*Task objective*. From the first line to the last, transcribe the material exactly.

*Data section*.
Simulation summary

- low-density amorphous InGaZnO4 (4.75 g/cm³), Ga atom (bonded to 4 O; 3.72 Å from the defect) at an O vacancy holding two H (charge 0; as two H on metals; the missing O was bonded to 2 In, 1 Ga and 1 Zn; nearest metals In at 2.0 Å, Ga at 2.3 Å, In at 2.5 Å, Zn at 2.5 Å and Zn at 3.4 Å): DFT (r2SCAN) (remark: not checked against measurements; a learned potential made the glass; with the core hole its sign may differ) initial-state Ga 1s binding energy relative to the average for gallium in the defect-free film 0.26 eV, initial-state Ga 1s core-level shift (CLS) from the same atom's binding energy in the pristine structure -0.15 eV
- a-Ga2O3, Ga atom (neighbours O at 1.87, 1.87 and 1.92 Å; H at 1.56 Å; nearest metal Ga at 2.85 Å; 1.56 Å from the defect) at an O vacancy holding one H (charge -1; as H on metal; the missing O was bonded to 3 Ga; nearest metals Ga at 1.5 Å, Ga at 1.7 Å, Ga at 2.2 Å, Ga at 2.9 Å and Ga at 3.4 Å): DFT (r2SCAN) (remark: not checked against measurements; a learned potential made the glass; metals trap two of the electrons, and in HSE06 such forms are almost never as stable as charge +1; includes a lasting rearrangement of the glass; without the cell's charged background, about 0.2 eV higher per unit of positive charge; with the core hole its sign may differ) initial-state Ga 1s binding energy relative to the average for gallium in the defect-free film -0.19 eV, initial-state Ga 1s core-level shift (CLS) from the same atom's binding energy in the pristine structure -0.08 eV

*Response for this exercise*.
Simulation summary

- low-density amorphous InGaZnO4 (4.75 g/cm³), Ga atom (bonded to 4 O; 3.72 Å from the defect) at an O vacancy holding two H (charge 0; as two H on metals; the missing O was bonded to 2 In, 1 Ga and 1 Zn; nearest metals In at 2.0 Å, Ga at 2.3 Å, In at 2.5 Å, Zn at 2.5 Å and Zn at 3.4 Å): DFT (r2SCAN) (remark: not checked against measurements; a learned potential made the glass; with the core hole its sign may differ) initial-state Ga 1s binding energy relative to the average for gallium in the defect-free film 0.26 eV, initial-state Ga 1s core-level shift (CLS) from the same atom's binding energy in the pristine structure -0.15 eV
- a-Ga2O3, Ga atom (neighbours O at 1.87, 1.87 and 1.92 Å; H at 1.56 Å; nearest metal Ga at 2.85 Å; 1.56 Å from the defect) at an O vacancy holding one H (charge -1; as H on metal; the missing O was bonded to 3 Ga; nearest metals Ga at 1.5 Å, Ga at 1.7 Å, Ga at 2.2 Å, Ga at 2.9 Å and Ga at 3.4 Å): DFT (r2SCAN) (remark: not checked against measurements; a learned potential made the glass; metals trap two of the electrons, and in HSE06 such forms are almost never as stable as charge +1; includes a lasting rearrangement of the glass; without the cell's charged background, about 0.2 eV higher per unit of positive charge; with the core hole its sign may differ) initial-state Ga 1s binding energy relative to the average for gallium in the defect-free film -0.19 eV, initial-state Ga 1s core-level shift (CLS) from the same atom's binding energy in the pristine structure -0.08 eV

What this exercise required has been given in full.